# Your instructions
Set out exactly every line of the entries below, starting at the line that holds "of neutral Si" and stopping after the line that holds "of neutral Br".

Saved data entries
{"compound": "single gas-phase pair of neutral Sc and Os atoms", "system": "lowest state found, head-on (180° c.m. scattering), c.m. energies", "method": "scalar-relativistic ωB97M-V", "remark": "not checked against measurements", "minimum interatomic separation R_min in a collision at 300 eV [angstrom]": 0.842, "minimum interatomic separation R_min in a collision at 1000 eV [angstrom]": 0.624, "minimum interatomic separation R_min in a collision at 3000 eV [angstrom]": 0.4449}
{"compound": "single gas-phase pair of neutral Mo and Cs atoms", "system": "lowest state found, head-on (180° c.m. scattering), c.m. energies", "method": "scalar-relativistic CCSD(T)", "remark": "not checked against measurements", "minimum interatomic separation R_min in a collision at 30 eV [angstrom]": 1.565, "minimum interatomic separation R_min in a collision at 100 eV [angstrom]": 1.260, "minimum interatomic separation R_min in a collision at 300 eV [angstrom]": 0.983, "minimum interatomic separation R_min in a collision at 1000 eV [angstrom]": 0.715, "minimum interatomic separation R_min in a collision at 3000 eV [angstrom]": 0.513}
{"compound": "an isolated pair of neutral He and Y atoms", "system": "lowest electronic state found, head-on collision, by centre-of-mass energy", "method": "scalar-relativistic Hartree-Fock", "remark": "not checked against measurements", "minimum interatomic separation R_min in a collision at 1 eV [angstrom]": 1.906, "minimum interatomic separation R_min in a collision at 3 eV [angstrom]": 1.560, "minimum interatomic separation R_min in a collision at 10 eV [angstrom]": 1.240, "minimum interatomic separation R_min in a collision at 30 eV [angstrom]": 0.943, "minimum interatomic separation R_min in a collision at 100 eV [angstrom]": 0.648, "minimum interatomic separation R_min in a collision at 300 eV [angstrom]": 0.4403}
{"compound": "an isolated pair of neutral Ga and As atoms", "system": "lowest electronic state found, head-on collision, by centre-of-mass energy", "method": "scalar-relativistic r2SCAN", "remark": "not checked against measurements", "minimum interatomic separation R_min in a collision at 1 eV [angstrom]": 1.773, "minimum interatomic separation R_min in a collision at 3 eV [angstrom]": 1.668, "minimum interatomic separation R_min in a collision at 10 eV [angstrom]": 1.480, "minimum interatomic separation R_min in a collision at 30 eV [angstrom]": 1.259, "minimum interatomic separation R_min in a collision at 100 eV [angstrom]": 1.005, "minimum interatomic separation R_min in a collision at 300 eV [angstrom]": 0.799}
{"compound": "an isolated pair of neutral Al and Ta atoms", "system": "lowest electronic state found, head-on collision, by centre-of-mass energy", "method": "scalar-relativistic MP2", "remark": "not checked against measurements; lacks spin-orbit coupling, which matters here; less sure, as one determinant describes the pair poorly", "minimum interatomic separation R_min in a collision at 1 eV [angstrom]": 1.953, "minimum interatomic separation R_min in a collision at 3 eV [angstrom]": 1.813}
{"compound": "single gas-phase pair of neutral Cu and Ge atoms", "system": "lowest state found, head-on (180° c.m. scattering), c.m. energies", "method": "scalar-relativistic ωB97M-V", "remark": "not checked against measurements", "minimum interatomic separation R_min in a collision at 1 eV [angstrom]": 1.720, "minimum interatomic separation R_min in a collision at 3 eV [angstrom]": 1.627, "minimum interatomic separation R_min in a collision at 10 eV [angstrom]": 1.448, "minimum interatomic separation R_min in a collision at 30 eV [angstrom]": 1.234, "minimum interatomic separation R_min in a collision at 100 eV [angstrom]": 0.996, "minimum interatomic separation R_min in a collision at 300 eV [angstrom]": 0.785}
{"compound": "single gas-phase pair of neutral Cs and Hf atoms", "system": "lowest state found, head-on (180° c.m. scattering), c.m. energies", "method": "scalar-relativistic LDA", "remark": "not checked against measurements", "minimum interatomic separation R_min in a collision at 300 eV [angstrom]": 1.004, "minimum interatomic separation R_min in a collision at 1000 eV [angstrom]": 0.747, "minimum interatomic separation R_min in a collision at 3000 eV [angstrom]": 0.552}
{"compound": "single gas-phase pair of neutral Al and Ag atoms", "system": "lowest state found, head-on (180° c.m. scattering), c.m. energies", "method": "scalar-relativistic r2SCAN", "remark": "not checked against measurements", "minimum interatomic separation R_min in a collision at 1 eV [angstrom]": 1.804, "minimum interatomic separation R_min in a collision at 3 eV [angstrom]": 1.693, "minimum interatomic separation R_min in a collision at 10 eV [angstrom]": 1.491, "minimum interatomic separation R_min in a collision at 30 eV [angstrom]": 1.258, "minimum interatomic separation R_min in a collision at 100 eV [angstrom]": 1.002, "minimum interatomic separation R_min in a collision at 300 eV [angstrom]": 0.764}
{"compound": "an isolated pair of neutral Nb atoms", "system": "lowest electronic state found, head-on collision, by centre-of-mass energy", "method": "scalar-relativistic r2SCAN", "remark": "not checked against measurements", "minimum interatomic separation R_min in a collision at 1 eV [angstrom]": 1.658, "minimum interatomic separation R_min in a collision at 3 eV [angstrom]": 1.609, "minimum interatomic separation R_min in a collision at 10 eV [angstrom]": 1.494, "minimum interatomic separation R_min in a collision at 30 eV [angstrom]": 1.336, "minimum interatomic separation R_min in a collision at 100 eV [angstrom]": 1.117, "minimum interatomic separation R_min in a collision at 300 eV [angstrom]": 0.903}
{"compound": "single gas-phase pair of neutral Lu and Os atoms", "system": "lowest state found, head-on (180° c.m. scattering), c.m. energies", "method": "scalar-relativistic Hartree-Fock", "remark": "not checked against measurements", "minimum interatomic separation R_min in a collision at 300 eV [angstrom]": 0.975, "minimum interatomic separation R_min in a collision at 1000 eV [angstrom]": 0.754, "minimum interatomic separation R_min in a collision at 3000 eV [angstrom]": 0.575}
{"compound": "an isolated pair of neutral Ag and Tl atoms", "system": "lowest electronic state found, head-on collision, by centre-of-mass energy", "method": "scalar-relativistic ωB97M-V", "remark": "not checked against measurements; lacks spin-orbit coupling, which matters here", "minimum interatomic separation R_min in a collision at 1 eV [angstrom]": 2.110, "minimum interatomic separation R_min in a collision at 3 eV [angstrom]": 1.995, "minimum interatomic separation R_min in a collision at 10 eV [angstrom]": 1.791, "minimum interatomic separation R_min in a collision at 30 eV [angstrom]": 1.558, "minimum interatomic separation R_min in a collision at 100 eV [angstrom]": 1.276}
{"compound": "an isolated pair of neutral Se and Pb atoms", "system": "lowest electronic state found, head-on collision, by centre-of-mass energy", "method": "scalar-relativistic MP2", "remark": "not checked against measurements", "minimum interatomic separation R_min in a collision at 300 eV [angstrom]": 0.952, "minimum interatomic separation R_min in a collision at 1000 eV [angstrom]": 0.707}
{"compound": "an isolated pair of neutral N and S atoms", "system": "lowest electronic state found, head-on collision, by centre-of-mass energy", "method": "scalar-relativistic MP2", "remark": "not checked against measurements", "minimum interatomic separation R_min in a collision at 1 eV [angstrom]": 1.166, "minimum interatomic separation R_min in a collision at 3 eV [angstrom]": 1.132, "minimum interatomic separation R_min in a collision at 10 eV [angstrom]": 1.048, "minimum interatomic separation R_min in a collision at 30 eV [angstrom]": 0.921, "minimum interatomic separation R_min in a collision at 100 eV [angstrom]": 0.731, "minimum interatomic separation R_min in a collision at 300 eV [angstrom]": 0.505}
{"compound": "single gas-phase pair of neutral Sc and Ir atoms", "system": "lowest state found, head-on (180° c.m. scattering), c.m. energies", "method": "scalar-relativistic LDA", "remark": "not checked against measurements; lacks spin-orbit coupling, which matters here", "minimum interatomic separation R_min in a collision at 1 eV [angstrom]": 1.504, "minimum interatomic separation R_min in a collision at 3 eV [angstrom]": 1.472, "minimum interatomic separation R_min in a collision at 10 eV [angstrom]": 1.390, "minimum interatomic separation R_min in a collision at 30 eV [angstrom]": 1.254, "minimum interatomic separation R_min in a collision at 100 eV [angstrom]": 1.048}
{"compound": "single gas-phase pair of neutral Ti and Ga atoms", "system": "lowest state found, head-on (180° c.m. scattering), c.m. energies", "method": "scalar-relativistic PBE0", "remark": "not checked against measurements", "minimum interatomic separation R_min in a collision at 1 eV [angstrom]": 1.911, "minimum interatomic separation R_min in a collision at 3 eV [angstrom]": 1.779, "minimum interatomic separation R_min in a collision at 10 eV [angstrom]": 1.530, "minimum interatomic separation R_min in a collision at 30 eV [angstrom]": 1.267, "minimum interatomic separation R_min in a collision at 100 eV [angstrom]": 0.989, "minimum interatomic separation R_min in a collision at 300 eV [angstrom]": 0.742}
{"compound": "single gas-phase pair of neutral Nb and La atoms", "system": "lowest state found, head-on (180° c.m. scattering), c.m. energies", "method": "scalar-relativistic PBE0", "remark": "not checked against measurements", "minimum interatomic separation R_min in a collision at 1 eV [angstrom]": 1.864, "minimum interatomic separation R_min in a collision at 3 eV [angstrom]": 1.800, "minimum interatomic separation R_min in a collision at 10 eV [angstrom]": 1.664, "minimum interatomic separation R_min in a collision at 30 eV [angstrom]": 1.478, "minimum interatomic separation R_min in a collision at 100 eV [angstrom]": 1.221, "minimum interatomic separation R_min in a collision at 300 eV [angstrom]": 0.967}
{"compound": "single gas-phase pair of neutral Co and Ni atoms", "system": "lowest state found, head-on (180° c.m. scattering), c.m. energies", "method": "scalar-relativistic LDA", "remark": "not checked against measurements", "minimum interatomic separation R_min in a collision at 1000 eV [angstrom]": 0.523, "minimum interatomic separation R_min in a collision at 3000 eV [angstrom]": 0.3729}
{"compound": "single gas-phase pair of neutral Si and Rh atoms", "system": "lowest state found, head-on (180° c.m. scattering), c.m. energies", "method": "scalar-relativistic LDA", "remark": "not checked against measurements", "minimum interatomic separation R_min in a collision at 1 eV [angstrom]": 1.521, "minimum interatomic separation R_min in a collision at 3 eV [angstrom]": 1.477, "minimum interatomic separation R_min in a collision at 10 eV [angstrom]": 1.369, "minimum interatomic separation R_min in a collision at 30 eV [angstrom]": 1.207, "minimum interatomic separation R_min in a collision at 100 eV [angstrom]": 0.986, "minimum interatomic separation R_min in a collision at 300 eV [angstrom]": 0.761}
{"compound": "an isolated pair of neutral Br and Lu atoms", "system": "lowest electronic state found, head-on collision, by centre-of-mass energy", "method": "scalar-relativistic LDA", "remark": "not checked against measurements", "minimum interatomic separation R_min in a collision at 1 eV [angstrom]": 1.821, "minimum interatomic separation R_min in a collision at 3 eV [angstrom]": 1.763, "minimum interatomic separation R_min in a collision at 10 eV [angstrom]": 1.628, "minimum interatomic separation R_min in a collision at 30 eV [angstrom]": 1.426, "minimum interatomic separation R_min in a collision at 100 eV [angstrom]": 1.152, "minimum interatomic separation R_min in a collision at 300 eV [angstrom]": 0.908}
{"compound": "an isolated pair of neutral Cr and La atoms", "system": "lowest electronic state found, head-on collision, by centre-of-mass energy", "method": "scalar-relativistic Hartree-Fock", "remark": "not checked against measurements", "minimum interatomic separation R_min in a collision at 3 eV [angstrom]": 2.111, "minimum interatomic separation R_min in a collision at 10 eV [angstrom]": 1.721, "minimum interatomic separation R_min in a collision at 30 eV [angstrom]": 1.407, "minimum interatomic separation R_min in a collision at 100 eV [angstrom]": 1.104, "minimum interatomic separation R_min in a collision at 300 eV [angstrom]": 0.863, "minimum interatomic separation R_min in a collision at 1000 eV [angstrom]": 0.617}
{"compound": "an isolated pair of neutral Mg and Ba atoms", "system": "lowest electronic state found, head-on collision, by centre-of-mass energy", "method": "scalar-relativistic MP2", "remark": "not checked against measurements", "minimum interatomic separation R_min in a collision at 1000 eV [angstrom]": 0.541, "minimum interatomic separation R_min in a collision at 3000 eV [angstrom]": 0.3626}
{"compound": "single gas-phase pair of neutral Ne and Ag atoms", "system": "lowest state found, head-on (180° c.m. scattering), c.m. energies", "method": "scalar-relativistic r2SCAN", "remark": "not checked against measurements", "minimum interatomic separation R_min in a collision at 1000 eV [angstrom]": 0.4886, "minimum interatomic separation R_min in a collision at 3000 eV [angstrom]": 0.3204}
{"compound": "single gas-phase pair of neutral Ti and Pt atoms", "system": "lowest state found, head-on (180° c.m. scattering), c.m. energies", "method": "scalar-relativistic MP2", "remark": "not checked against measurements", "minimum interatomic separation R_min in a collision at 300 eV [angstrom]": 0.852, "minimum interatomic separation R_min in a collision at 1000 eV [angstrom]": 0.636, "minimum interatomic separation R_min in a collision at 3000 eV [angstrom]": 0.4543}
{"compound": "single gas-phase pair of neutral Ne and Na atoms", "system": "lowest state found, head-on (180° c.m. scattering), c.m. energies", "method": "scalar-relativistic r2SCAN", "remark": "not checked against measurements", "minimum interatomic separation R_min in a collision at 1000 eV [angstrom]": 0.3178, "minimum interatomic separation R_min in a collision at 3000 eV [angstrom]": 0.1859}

# Response
{"compound": "single gas-phase pair of neutral Si and Rh atoms", "system": "lowest state found, head-on (180° c.m. scattering), c.m. energies", "method": "scalar-relativistic LDA", "remark": "not checked against measurements", "minimum interatomic separation R_min in a collision at 1 eV [angstrom]": 1.521, "minimum interatomic separation R_min in a collision at 3 eV [angstrom]": 1.477, "minimum interatomic separation R_min in a collision at 10 eV [angstrom]": 1.369, "minimum interatomic separation R_min in a collision at 30 eV [angstrom]": 1.207, "minimum interatomic separation R_min in a collision at 100 eV [angstrom]": 0.986, "minimum interatomic separation R_min in a collision at 300 eV [angstrom]": 0.761}
{"compound": "an isolated pair of neutral Br and Lu atoms", "system": "lowest electronic state found, head-on collision, by centre-of-mass energy", "method": "scalar-relativistic LDA", "remark": "not checked against measurements", "minimum interatomic separation R_min in a collision at 1 eV [angstrom]": 1.821, "minimum interatomic separation R_min in a collision at 3 eV [angstrom]": 1.763, "minimum interatomic separation R_min in a collision at 10 eV [angstrom]": 1.628, "minimum interatomic separation R_min in a collision at 30 eV [angstrom]": 1.426, "minimum interatomic separation R_min in a collision at 100 eV [angstrom]": 1.152, "minimum interatomic separation R_min in a collision at 300 eV [angstrom]": 0.908}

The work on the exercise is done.